Copy every line of the data in which the word "moved" occurs.

[Recorded data]
Start of Block

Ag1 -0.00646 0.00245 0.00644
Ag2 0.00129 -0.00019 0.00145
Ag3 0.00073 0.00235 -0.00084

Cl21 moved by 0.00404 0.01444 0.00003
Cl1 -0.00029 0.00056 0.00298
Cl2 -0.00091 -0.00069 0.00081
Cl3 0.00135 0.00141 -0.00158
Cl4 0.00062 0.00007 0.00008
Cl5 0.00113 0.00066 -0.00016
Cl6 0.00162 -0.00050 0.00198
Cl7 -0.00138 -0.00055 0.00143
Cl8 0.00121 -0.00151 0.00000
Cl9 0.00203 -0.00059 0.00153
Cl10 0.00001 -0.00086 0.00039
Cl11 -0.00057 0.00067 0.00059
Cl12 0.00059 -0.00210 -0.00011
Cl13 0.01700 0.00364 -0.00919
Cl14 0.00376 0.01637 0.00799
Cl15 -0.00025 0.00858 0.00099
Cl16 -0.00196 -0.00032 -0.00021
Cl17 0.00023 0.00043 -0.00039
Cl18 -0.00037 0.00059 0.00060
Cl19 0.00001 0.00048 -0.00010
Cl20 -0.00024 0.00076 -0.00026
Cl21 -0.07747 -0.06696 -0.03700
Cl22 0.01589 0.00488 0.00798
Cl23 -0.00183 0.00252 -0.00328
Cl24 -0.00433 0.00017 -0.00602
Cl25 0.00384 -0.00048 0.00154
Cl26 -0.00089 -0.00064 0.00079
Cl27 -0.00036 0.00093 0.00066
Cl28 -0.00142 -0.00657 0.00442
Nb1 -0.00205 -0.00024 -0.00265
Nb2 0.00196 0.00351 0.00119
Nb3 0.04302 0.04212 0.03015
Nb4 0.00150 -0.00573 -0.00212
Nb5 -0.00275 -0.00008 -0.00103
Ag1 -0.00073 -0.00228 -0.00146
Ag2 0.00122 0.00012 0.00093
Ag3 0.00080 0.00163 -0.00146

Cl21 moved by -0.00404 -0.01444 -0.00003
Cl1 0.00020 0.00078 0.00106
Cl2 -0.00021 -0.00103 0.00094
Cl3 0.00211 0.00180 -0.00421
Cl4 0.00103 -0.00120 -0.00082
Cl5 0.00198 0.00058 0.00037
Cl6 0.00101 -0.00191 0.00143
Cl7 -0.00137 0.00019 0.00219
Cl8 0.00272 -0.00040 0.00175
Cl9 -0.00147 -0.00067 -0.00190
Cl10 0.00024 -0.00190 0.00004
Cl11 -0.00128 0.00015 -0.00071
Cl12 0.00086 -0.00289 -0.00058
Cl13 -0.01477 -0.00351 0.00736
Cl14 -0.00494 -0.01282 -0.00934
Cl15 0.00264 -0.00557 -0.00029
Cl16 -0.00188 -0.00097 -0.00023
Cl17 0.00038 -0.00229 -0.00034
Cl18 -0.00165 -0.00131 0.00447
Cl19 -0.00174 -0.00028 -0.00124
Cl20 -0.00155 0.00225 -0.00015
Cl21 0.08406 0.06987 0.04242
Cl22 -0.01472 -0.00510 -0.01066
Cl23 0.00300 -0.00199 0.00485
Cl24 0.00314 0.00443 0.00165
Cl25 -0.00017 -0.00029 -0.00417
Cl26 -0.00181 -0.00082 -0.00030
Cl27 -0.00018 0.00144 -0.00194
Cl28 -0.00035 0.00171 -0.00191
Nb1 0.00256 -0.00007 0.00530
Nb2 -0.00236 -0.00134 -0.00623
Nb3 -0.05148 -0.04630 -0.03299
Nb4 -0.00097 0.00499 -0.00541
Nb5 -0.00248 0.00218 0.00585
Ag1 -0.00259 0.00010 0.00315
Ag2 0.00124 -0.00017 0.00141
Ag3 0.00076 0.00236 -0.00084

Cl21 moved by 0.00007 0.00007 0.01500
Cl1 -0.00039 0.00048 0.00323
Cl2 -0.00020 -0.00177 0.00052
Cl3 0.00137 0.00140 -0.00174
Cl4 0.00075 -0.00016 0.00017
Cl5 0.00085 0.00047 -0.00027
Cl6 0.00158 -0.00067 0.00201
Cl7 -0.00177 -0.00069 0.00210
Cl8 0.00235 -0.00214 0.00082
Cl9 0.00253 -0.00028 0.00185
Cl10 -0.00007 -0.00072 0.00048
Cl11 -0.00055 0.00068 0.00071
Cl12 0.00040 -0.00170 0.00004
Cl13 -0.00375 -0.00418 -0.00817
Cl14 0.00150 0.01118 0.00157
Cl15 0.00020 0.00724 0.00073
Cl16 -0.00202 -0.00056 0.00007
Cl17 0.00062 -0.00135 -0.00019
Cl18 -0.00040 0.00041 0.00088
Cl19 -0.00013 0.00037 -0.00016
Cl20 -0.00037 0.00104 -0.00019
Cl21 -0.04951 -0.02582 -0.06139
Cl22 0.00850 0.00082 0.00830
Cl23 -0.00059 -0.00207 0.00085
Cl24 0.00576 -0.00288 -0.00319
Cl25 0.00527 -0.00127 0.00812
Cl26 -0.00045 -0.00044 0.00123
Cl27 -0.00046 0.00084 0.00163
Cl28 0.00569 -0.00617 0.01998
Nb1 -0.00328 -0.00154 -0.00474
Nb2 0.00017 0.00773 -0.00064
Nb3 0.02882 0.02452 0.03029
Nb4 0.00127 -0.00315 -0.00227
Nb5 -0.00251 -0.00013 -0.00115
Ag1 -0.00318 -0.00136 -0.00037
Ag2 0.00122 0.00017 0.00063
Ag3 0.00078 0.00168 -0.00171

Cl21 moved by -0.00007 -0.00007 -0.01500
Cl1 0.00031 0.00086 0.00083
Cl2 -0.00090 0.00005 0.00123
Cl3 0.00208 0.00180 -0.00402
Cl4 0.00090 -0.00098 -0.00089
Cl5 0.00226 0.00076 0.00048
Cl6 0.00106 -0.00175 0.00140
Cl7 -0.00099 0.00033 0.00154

End of Block

Reply to the task —
Cl21 moved by 0.00404 0.01444 0.00003
Cl21 moved by -0.00404 -0.01444 -0.00003
Cl21 moved by 0.00007 0.00007 0.01500
Cl21 moved by -0.00007 -0.00007 -0.01500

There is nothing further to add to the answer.